● Instructions to follow:
Your answer should be the lines of the listing that contain the word "pressure".

• • • • • • •

Calculated properties

adsorbed CH3C(C)CH2 on the Al-terminated γ-TiAl(110) surface
functional: r2SCAN+rVV10//rev-vdW-DF2
remark: the same calculation in rev-vdW-DF2 missed its lab check; the slab's lower magnetic state isn't used
formation energy relative to CH4(g) and H2(g): 4.02 eV

N(CH3)2/Al3Ti(110) adlayer system with Al termination, surface cell area 1.4 nm²
functional: r2SCAN+rVV10//rev-vdW-DF2
remark: not checked against measurements; lies above a mixture of thinner and denser layers in rev-vdW-DF2
mean formation energy per adsorbate at 5.0 per nm², referenced to CH4(g), NH3(g) and H2(g): 1.43 eV

Si vacancy near the pseudomorphic Si0.75Ge0.25/Si(001) interface, 4.8 Å into the Si0.75Ge0.25 from interface 1, site bonded to 4 Si
functional: HISS
remark: one site in one model; a metastable level in HSE06; the defect moves or rebonds away from this site; includes a wider rearrangement of the stack; the same calculation in HSE06 missed its lab check
trap energy ET − EV for the +1/0 transition, with respect to the Si0.75Ge0.25 valence band: 0.04 eV

gas-phase reaction SnF4(NH3) → SnF4 + NH3
functional: r2SCAN-D4//PBE0-D3(BJ)
remark: not checked against measurements
bond-breaking enthalpy at 298 K: 120.3 kJ mol⁻¹

molecular O2 trapped interstitially in an amorphous In/Ga/Zn oxide, In:Ga:Zn = 1:4:1, site: beside a void, form at q = 0: triplet O2, metal bonds: none on either O
functional: DFT-r2SCAN
remark: a learned potential made the glass; not checked against measurements, and a related check on crystals missed; one site in one model
transition level (0/2-) below Ec: 0.64 eV
acceptor level (0/-) below Ec: 0.74 eV
double acceptor level (-/2-) below Ec: 0.54 eV

an isolated pair of neutral Nb and Au atoms, lowest electronic state found, classical scattering by the repulsive part of the potential, by centre-of-mass energy
functional: scalar-relativistic ωB97M-V
remark: not checked against measurements
σm at 100 eV: 5.15 Å²
σm at 300 eV: 3.40 Å²
σm at 1000 eV: 2.01 Å²
σm at 3000 eV: 1.12 Å²

removal of one chlorine atom from an isolated WCl5(SH) molecule to leave WCl4(SH)
functional: PBE0-D3(BJ)//ωB97X-D3(BJ)
remark: not checked against measurements
bond dissociation energy (BDE) at 0 K: 1.85 eV

amorphous Al2O3 with 7.2 OH/nm², reaction SiH2Cl2 → SiH2Cl* + Cl*, 1.11 nm² supercell, gas pressure 10 Pa
functional: transition-state theory on HSE06-D3(BJ)//r2SCAN+rVV10
remark: r2SCAN+rVV10 missed its lab check on sticking probabilities; includes a surface proton's move; one patch of a glass that a learned potential made; other bonds change too; the slab has a lower form; with estimated vibrations
log10[k(250 °C)/s⁻¹] for the adsorbed precursor state reacting: 7.7

H at the coincidence interface of Cu(111) with Ta-terminated WC-type TaN(0001), one solute atom per 0.66 nm², matched at 4:3 surface cells, rotated by 30°, TaN strained by -0.6% and -0.6%
functional: DFT-PBEsol
remark: the same calculation in r2SCAN missed its lab check; an idealized interface, with no sites tried inside the TaN; the conductor would break within itself first
Δ(2γ_int) per solute atom in the Rice-Wang model, solute on the TaN fracture surface (negative = embrittling): -1.15 eV

HfN (Fm-3m, No. 225), vacancy-mediated migration of gold, replacing nitrogen, with a nitrogen-site vacancy as its partner
functional: optB86b-vdW on r2SCAN geometries
remark: not checked against measurements
impurity–vacancy binding energy (positive if attractive): 0.16 eV

TaF5···HCl precursor complex on the gas-phase protolysis pathway to TaClF4 + HF, spin multiplicity 1
functional: ωB97X-D3(BJ)
hydrogen–fluorine distance for the bond that the reaction forms: 2.49 Å
Mayer bond order (MBO) of the H–F bond created during the reaction: 0.00

the reaction CH3C(CH)OH* → CH3C(CH)O* + H* on Ir(211)
functional: r2SCAN+rVV10//rev-vdW-DF2
remark: the same calculation in rev-vdW-DF2 missed its lab check; the barrier may be too low, as DFT didn't follow the whole path
activation barrier relative to the adsorbed reactant: 0.55 eV

amorphous form of InGaZnO4, Ga atom (bonded to 4 O; 2.65 Å from the defect) at an O vacancy (charge 0; the missing O was bonded to 1 In, 1 Ga and 2 Zn; nearest metals In at 1.7 Å, Zn at 1.9 Å, Zn at 2.1 Å, Ga at 2.6 Å and In at 3.3 Å)
functional: DFT-r2SCAN
remark: not checked against measurements; a learned potential made the glass; with the core hole its sign may differ
initial-state chemical shift of the Ga 1s binding energy from its mean in the defect-free film: 0.37 eV
initial-state Ga 1s core-level binding energy shift relative to the same atom in the defect-free structure: 0.12 eV

the reaction iPr-dad* → CH3CH(CH2)NCHCHNCH(CH3)CH3* + H* on Ni-terminated δ-Ni2Si(100) (axes b < a < c), iPr-dad: 1,4-diisopropyl-1,4-diazabutadiene
functional: harmonic transition-state theory on RPBE//rev-vdW-DF2
log10 k_fwd (s⁻¹) at 200 °C: 0.9
log10 k_fwd (s⁻¹) at 300 °C: 2.9
log10 k_fwd (s⁻¹) at 400 °C: 4.3
log10 of the reverse rate coefficient in s⁻¹ per surface site at 300 °C, for unit coverages of the reacting species: 7.1
log10 of the reaction probability per incident gas molecule at 300 °C: -14.5

HfO2/nitrided SiO2 on Si(001), mean line of the regular Si atoms inside the amorphous SiO2 on the channel's lower face in a stack
functional: r2SCAN ΔSCF on HSE06 geometries
remark: one small model of the interface; the frozen core made Si's shifts 12% too large in test molecules; includes this model's interface dipole
Si 2p BE shift (reference: mean Si⁰ peak position inside the Si layer): 3.86 eV

CuAu-type In0.5Ga0.5As, hafnium in an interstitial position, ordered alloy, lowest-energy configuration along the migration path
functional: DFT-r2SCAN
remark: a rival form or path lies close; not checked against measurements
minimum principal component of the elastic dipole tensor, charge state +2, Fermi level at the valence band maximum (positive for expansion): 9.0 eV
elastic dipole P_mid (intermediate eigenvalue, positive for outward expansion of the crystal), charge +2, EF = VBM: 15.4 eV
maximum eigenvalue of the elastic dipole tensor Pij for q = +2 and EF = E_VBM (positive = expansive): 17.5 eV

amorphous In-Ga-Zn oxide (In:Ga:Zn = 3:1:1), O atom (neighbours Ga at 1.86 Å (which has 4 O), In at 2.09 Å (5 O), In at 2.17 Å (6 O), In at 2.60 Å (6 O)), defect-free, quenched sample 3
functional: r2SCAN ΔSCF
remark: not checked against measurements; a learned potential made the glass
O 1s XPS binding energy shift vs. the mean over O atoms in the defect-free film: 0.09 eV

gas-phase dissociative electron attachment e⁻ + PCl2(NHMe) → PCl(NHMe) + Cl⁻
functional: PBE0-D3(BJ)//ωB97X-D3(BJ)
remark: not checked against measurements
thermochemical threshold at 0 K: -0.03 eV

a free-standing (101) film of 4 cation layers cut from anatase (I41/amd) TiO2, at -2% biaxial strain, bare
functional: HSE06 on r2SCAN+rVV10 geometries
remark: not checked against measurements; the k-mesh can miss a band edge
ionisation energy I (mean of top and bottom faces): 8.43 eV
electron affinity E_vac − EC (avg. of both sides): 4.44 eV
calculated electronic band gap (counting any surface states): 4.00 eV

the gas-phase reaction Nb(CF3)Cl4 → NbCl4 + CF3
functional: a collision-limit estimate on CCSD(T)//PBE0-D3(BJ)
remark: not checked against measurements
log10 of the upper limit to the high-pressure-limit rate constant (s⁻¹) at 200 °C: 3.3
log10 of the upper limit to the high-pressure-limit rate constant (s⁻¹) at 300 °C: 6.0
log10 of the upper limit to the high-pressure-limit rate constant (s⁻¹) at 400 °C: 7.9

layer of (001)-oriented m-HfO2 with an amorphous SiO2 underlayer, Si atom (bonded to 4 O at 1.59 to 1.66 Å; 1.5 Å from the defect's centre; 1.0 Å into the amorphous SiO2 from the interface) at an O vacancy (charge +2; 0.2 Å into the monoclinic HfO2 from the interface) in a stack
functional: HSE06 ΔSCF
remark: atoms' shifts narrowly missed their lab check; one small model of the interface; includes a wider rearrangement of the stack; atoms move off their sites; the defect has rebonded away from its first site; not converged with the cell's size; the frozen core made Si's shifts 12% too large in test molecules
Si 2p core-electron binding energy shift (ΔCEBE), zeroed at the interior average of the amorphous SiO2 film without the defect: 0.07 eV

an antiparallel bilayer of SnS2 midway between AbC AcB and AbC BaC stacking, sites lettered from the bottom, anions in capitals, doped by two symmetric gates, carriers at 300 K, atoms held fixed
functional: rev-vdW-DF2 with spin-orbit coupling
remark: not checked against measurements
electronic free energy relative to AbC AcB stacking with 3×10¹³ electrons per cm²: 17.23 meV per unit cell

α-quartz SiO2 (P3221), C on Si's site next to F on O's site, charge +1, atom: F with 1 Si at 1.60 Å, part of the defect
functional: DFT-r2SCAN
net Bader charge on F in the ground state: -0.84 e

polar orthorhombic HfO2 doped with 6.25% Ce (cation-site basis), dopant-ordered by filling adjacent cation planes perpendicular to the Pca2_1 c axis in turn, σ = 0, Hf30Ce2O64 cell, uniform +P → tetragonal → −P switching
functional: DFT-r2SCAN
remark: the same calculation in r2SCAN+rVV10 missed its lab check; real films switch at far lower fields
ideal coercive field from the steepest point of the switching energy profile, forward: 16.1 MV/cm
intrinsic Ec from the steepest slope of the path (backward): 16.4 MV/cm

• • • • • • •

● Exercise solution:
amorphous Al2O3 with 7.2 OH/nm², reaction SiH2Cl2 → SiH2Cl* + Cl*, 1.11 nm² supercell, gas pressure 10 Pa
log10 of the upper limit to the high-pressure-limit rate constant (s⁻¹) at 200 °C: 3.3
log10 of the upper limit to the high-pressure-limit rate constant (s⁻¹) at 300 °C: 6.0
log10 of the upper limit to the high-pressure-limit rate constant (s⁻¹) at 400 °C: 7.9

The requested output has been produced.